Among the lines below, take the one holding "Estimates, from a fitted model", the one holding "glass | 4.67 |", and all lines between them. Set them down exactly.
● ● ●
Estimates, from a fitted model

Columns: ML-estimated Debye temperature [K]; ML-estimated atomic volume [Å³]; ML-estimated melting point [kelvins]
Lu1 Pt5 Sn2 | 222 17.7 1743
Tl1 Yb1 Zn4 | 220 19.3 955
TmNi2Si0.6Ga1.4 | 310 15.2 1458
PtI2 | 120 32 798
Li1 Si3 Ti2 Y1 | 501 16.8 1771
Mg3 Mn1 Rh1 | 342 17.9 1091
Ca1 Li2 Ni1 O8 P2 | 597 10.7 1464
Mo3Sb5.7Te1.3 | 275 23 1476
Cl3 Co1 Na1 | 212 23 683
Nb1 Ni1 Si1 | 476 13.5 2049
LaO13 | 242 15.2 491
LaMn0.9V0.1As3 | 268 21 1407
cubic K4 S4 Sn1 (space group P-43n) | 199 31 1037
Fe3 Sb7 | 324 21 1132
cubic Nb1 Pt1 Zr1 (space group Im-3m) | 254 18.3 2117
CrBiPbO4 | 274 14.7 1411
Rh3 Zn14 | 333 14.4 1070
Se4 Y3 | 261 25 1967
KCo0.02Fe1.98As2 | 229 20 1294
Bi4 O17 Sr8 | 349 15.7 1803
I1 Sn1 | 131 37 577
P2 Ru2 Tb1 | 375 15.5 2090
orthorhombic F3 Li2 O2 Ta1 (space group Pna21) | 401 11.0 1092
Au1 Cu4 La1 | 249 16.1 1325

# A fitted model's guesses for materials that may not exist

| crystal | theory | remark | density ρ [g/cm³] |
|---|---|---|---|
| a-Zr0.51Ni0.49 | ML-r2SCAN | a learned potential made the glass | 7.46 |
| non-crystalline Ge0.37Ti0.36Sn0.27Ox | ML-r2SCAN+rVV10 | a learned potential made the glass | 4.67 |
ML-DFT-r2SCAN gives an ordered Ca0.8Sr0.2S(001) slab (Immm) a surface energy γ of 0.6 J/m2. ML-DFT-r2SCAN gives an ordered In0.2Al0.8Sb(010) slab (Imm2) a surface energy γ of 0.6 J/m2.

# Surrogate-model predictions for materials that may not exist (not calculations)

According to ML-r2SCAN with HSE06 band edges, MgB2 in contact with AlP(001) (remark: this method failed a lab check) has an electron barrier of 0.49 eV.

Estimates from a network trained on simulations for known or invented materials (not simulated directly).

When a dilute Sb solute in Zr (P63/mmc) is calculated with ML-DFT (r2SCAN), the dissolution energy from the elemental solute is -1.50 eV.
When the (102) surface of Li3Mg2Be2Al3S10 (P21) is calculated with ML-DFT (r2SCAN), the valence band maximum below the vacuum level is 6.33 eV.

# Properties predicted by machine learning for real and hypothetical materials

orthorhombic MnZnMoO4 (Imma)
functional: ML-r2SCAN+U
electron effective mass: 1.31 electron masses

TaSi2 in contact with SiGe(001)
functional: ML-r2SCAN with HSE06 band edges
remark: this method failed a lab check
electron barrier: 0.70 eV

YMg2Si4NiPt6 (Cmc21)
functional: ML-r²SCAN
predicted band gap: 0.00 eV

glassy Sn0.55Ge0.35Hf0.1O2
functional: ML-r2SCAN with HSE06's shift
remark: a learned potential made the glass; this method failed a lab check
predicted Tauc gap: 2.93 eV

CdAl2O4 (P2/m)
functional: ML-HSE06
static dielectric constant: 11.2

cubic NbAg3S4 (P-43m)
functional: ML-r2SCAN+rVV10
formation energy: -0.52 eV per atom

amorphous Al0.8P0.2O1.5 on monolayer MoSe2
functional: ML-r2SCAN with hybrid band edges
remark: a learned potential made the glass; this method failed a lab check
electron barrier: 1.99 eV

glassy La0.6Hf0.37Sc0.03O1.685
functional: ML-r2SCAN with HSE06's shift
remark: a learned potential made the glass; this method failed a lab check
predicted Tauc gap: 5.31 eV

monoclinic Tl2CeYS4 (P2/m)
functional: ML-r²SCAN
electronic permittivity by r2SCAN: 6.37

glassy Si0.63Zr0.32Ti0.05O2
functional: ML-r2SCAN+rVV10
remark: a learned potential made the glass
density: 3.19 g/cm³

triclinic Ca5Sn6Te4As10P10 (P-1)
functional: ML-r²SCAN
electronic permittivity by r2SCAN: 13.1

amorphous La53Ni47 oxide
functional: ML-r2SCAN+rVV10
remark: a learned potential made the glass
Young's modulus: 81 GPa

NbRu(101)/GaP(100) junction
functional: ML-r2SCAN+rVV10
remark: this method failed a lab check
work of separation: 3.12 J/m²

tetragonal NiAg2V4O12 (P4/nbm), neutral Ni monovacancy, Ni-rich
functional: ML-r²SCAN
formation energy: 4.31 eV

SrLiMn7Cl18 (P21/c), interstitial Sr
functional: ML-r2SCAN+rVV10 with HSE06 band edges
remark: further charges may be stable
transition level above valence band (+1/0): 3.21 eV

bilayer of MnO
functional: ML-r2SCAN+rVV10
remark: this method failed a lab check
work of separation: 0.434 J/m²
● ● ●
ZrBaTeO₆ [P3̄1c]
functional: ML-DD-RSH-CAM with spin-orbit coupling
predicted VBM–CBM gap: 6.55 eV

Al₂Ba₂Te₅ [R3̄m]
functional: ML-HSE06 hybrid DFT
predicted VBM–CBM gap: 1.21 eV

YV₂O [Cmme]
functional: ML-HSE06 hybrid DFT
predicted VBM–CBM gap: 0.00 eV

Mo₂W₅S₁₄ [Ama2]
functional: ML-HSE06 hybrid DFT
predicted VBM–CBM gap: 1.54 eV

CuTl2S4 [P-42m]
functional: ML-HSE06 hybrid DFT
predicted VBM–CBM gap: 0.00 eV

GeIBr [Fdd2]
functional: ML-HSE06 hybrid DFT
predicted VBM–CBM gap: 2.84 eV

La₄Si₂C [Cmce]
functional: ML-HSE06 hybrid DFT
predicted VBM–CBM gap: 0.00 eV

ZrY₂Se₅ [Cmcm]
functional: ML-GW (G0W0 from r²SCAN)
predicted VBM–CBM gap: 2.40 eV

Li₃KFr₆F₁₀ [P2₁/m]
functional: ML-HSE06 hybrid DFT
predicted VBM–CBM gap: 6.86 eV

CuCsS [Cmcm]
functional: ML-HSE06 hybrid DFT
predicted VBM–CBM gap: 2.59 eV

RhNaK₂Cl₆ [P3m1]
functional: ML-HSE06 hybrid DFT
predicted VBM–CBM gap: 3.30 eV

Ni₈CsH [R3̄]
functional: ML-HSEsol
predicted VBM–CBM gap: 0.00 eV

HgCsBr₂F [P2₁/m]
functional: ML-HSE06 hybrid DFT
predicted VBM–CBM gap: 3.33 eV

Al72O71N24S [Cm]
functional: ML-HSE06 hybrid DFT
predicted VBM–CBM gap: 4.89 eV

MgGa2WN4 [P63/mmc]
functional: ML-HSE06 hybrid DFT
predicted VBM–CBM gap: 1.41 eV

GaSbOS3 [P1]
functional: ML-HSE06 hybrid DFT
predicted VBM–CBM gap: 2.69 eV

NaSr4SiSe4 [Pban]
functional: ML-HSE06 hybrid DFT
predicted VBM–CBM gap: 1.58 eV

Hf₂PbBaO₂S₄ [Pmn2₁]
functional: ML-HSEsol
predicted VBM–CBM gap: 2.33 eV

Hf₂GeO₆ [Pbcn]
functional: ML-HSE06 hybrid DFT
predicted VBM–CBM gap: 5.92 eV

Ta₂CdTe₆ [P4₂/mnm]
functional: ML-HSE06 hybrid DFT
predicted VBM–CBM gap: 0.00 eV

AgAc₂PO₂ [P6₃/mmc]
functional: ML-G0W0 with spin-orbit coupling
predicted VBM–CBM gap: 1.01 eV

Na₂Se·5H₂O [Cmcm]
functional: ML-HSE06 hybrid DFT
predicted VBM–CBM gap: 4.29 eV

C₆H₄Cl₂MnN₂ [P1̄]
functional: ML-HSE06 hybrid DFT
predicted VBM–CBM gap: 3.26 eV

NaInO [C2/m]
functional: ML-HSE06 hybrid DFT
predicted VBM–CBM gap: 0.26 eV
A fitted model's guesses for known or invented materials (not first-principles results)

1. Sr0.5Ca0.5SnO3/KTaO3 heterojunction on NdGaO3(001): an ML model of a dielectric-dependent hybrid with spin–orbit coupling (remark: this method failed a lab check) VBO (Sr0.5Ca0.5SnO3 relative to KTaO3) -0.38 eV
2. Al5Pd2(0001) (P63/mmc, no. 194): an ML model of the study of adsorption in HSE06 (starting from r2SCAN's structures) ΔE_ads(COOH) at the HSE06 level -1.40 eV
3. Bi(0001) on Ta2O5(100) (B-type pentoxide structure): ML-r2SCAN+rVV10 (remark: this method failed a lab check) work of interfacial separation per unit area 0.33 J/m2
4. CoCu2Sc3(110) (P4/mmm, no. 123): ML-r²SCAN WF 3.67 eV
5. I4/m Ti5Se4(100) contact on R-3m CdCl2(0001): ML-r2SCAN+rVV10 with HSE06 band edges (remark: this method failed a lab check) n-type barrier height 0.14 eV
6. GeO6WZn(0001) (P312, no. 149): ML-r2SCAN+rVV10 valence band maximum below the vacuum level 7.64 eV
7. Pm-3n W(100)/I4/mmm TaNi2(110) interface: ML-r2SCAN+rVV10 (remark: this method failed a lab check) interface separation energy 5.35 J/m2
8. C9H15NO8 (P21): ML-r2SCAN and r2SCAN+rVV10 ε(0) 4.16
● ● ●
- _Response area_
Estimates, from a fitted model

Columns: ML-estimated Debye temperature [K]; ML-estimated atomic volume [Å³]; ML-estimated melting point [kelvins]
Lu1 Pt5 Sn2 | 222 17.7 1743
Tl1 Yb1 Zn4 | 220 19.3 955
TmNi2Si0.6Ga1.4 | 310 15.2 1458
PtI2 | 120 32 798
Li1 Si3 Ti2 Y1 | 501 16.8 1771
Mg3 Mn1 Rh1 | 342 17.9 1091
Ca1 Li2 Ni1 O8 P2 | 597 10.7 1464
Mo3Sb5.7Te1.3 | 275 23 1476
Cl3 Co1 Na1 | 212 23 683
Nb1 Ni1 Si1 | 476 13.5 2049
LaO13 | 242 15.2 491
LaMn0.9V0.1As3 | 268 21 1407
cubic K4 S4 Sn1 (space group P-43n) | 199 31 1037
Fe3 Sb7 | 324 21 1132
cubic Nb1 Pt1 Zr1 (space group Im-3m) | 254 18.3 2117
CrBiPbO4 | 274 14.7 1411
Rh3 Zn14 | 333 14.4 1070
Se4 Y3 | 261 25 1967
KCo0.02Fe1.98As2 | 229 20 1294
Bi4 O17 Sr8 | 349 15.7 1803
I1 Sn1 | 131 37 577
P2 Ru2 Tb1 | 375 15.5 2090
orthorhombic F3 Li2 O2 Ta1 (space group Pna21) | 401 11.0 1092
Au1 Cu4 La1 | 249 16.1 1325

# A fitted model's guesses for materials that may not exist

| crystal | theory | remark | density ρ [g/cm³] |
|---|---|---|---|
| a-Zr0.51Ni0.49 | ML-r2SCAN | a learned potential made the glass | 7.46 |
| non-crystalline Ge0.37Ti0.36Sn0.27Ox | ML-r2SCAN+rVV10 | a learned potential made the glass | 4.67 |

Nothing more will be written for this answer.